Below are the records. Retype exactly the lines between the lines holding "Our approximate r2SCAN" and "The approximate r2SCAN data", inclusive.

Data excerpts
+---+
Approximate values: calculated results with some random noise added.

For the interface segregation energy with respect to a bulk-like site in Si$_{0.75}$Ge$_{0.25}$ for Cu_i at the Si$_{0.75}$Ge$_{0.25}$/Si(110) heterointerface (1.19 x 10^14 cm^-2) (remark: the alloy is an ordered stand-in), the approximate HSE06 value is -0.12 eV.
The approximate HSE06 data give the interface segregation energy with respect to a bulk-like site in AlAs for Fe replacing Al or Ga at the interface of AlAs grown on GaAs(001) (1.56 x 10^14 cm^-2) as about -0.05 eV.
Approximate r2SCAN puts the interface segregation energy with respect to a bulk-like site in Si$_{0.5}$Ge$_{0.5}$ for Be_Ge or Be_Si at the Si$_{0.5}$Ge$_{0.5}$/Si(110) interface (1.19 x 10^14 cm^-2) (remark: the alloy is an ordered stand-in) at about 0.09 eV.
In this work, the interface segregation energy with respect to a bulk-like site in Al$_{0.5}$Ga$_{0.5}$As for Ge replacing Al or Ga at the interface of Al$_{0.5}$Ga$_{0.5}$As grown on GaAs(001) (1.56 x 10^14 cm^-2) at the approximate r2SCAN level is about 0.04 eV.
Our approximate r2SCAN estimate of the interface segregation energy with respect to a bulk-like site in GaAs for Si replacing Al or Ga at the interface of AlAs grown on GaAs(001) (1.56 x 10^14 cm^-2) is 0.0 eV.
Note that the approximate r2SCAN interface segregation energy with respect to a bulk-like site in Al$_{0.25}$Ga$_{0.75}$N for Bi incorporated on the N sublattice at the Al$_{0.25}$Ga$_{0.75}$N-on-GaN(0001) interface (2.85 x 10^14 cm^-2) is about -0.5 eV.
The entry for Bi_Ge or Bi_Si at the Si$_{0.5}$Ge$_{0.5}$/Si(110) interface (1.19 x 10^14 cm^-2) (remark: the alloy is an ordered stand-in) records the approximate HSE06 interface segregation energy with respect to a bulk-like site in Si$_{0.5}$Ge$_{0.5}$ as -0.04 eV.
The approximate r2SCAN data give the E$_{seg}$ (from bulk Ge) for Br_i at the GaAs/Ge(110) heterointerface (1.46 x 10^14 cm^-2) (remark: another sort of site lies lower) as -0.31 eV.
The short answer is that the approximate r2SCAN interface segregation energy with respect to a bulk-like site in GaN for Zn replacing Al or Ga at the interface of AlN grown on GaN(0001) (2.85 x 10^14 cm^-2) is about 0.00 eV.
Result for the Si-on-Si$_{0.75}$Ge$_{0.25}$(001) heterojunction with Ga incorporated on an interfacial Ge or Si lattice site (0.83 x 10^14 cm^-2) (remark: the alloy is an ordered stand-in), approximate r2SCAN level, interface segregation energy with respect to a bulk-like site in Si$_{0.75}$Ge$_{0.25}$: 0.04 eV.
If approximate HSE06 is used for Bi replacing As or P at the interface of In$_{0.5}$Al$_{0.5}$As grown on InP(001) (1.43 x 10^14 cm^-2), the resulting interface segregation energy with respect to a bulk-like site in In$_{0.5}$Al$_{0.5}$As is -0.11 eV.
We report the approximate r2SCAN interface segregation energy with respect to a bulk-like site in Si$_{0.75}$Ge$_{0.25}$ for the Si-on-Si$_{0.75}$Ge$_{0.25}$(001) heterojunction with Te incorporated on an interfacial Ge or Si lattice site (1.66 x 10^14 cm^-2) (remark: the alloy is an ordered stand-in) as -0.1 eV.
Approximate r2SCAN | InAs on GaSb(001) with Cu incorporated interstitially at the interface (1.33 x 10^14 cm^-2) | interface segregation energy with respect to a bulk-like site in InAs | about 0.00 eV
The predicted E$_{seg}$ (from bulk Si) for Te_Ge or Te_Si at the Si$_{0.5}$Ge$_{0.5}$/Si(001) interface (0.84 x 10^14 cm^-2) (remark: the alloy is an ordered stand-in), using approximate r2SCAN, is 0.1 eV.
+---+
Solution below:
Our approximate r2SCAN estimate of the interface segregation energy with respect to a bulk-like site in GaAs for Si replacing Al or Ga at the interface of AlAs grown on GaAs(001) (1.56 x 10^14 cm^-2) is 0.0 eV.
Note that the approximate r2SCAN interface segregation energy with respect to a bulk-like site in Al$_{0.25}$Ga$_{0.75}$N for Bi incorporated on the N sublattice at the Al$_{0.25}$Ga$_{0.75}$N-on-GaN(0001) interface (2.85 x 10^14 cm^-2) is about -0.5 eV.
The entry for Bi_Ge or Bi_Si at the Si$_{0.5}$Ge$_{0.5}$/Si(110) interface (1.19 x 10^14 cm^-2) (remark: the alloy is an ordered stand-in) records the approximate HSE06 interface segregation energy with respect to a bulk-like site in Si$_{0.5}$Ge$_{0.5}$ as -0.04 eV.
The approximate r2SCAN data give the E$_{seg}$ (from bulk Ge) for Br_i at the GaAs/Ge(110) heterointerface (1.46 x 10^14 cm^-2) (remark: another sort of site lies lower) as -0.31 eV.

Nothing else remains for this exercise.